## What the exercise asks
Within the material below, transcribe exactly the lines from the one holding "RbHgSb: 0.0497 -0.39 140 0.29" through the one holding "Cd1.45In1.1Sn0.405Hf0.045O4 (Fd-3m): 0.212", keeping both ends and skipping the rest.
(Beginning of Material provided)
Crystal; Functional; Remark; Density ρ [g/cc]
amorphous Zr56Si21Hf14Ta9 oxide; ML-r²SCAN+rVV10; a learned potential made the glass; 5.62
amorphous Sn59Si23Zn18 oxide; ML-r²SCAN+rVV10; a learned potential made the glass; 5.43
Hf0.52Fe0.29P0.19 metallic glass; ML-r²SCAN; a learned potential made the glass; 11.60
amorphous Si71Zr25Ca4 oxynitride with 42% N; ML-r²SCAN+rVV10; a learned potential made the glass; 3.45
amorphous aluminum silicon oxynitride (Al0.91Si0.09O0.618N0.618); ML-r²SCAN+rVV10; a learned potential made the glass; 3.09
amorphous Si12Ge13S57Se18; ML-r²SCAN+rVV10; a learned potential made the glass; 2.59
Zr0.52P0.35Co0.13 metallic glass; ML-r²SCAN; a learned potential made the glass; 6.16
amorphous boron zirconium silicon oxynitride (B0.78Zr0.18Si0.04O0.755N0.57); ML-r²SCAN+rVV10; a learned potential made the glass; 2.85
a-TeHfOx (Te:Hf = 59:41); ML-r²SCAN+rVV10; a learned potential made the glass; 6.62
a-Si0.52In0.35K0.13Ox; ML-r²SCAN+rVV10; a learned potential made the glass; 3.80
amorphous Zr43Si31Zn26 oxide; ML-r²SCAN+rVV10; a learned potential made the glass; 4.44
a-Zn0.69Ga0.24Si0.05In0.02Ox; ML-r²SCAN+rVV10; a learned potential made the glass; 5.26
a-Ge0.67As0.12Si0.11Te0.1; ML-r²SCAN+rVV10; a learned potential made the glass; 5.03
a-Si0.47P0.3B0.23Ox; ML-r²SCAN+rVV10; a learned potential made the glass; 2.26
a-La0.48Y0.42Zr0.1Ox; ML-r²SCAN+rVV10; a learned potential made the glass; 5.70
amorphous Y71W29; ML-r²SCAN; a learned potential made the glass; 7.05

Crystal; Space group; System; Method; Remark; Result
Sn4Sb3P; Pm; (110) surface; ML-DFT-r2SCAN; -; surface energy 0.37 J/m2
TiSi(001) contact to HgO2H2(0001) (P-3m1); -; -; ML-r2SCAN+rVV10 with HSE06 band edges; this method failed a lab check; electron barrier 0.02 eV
(End of Material provided)
(Beginning of Material provided)
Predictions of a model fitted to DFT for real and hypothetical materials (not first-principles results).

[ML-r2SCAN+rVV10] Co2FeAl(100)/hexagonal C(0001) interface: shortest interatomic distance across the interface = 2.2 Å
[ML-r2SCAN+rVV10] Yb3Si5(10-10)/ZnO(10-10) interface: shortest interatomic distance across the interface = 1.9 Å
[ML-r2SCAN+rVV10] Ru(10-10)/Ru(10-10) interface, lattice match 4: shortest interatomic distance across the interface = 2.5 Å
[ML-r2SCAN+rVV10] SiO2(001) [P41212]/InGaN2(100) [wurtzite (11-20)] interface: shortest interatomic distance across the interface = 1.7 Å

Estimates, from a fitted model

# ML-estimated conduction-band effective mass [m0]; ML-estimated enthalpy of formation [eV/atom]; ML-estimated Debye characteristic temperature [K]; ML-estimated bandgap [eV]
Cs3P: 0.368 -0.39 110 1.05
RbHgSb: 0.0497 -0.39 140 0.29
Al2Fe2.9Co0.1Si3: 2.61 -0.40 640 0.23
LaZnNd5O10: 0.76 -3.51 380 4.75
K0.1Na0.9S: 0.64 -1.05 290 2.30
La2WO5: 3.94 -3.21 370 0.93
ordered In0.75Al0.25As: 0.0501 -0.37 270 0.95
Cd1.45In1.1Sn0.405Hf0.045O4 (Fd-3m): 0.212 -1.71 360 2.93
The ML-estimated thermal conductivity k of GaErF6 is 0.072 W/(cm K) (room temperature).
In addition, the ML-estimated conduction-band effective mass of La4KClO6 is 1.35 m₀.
(End of Material provided)
## Your solution
RbHgSb: 0.0497 -0.39 140 0.29
Al2Fe2.9Co0.1Si3: 2.61 -0.40 640 0.23
LaZnNd5O10: 0.76 -3.51 380 4.75
K0.1Na0.9S: 0.64 -1.05 290 2.30
La2WO5: 3.94 -3.21 370 0.93
ordered In0.75Al0.25As: 0.0501 -0.37 270 0.95
Cd1.45In1.1Sn0.405Hf0.045O4 (Fd-3m): 0.212 -1.71 360 2.93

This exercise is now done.